#### Your goal:
Reproduce the entries below exactly, but only from the line containing "body-centered cubic W, dilute" to the line containing "Au [Fm-3m], dilute", inclusive.

#### Record set:
bcc Mo, dilute Nb impurity by ML-r²SCAN → heat of solution from its element -0.5 eV
body-centered cubic W, dilute P impurity by ML-r²SCAN → heat of solution from its element 1.4 eV
Rh [Fm-3m], dilute Hf solute by ML-r²SCAN → heat of solution from its element -2.6 eV
Nb [P6_3/mmc], dilute V impurity by ML-r²SCAN → heat of solution from its element 0.2 eV
Fe [Im-3m], dilute Ru solute by ML-r²SCAN → heat of solution from its element 0.4 eV
fcc Pt, dilute Cu impurity by ML-r²SCAN → heat of solution from its element -0.4 eV
fcc Cu, dilute Sn impurity by ML-r²SCAN → heat of solution from its element 0.5 eV
Au [Fm-3m], dilute Ag impurity by ML-r²SCAN → heat of solution from its element -0.2 eV
Ru [P6_3/mmc], dilute Ag impurity by ML-r²SCAN → heat of solution from its element 2.0 eV
bcc Ge, dilute La impurity by ML-r²SCAN → heat of solution from its element -0.2 eV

#### Output:
body-centered cubic W, dilute P impurity by ML-r²SCAN → heat of solution from its element 1.4 eV
Rh [Fm-3m], dilute Hf solute by ML-r²SCAN → heat of solution from its element -2.6 eV
Nb [P6_3/mmc], dilute V impurity by ML-r²SCAN → heat of solution from its element 0.2 eV
Fe [Im-3m], dilute Ru solute by ML-r²SCAN → heat of solution from its element 0.4 eV
fcc Pt, dilute Cu impurity by ML-r²SCAN → heat of solution from its element -0.4 eV
fcc Cu, dilute Sn impurity by ML-r²SCAN → heat of solution from its element 0.5 eV
Au [Fm-3m], dilute Ag impurity by ML-r²SCAN → heat of solution from its element -0.2 eV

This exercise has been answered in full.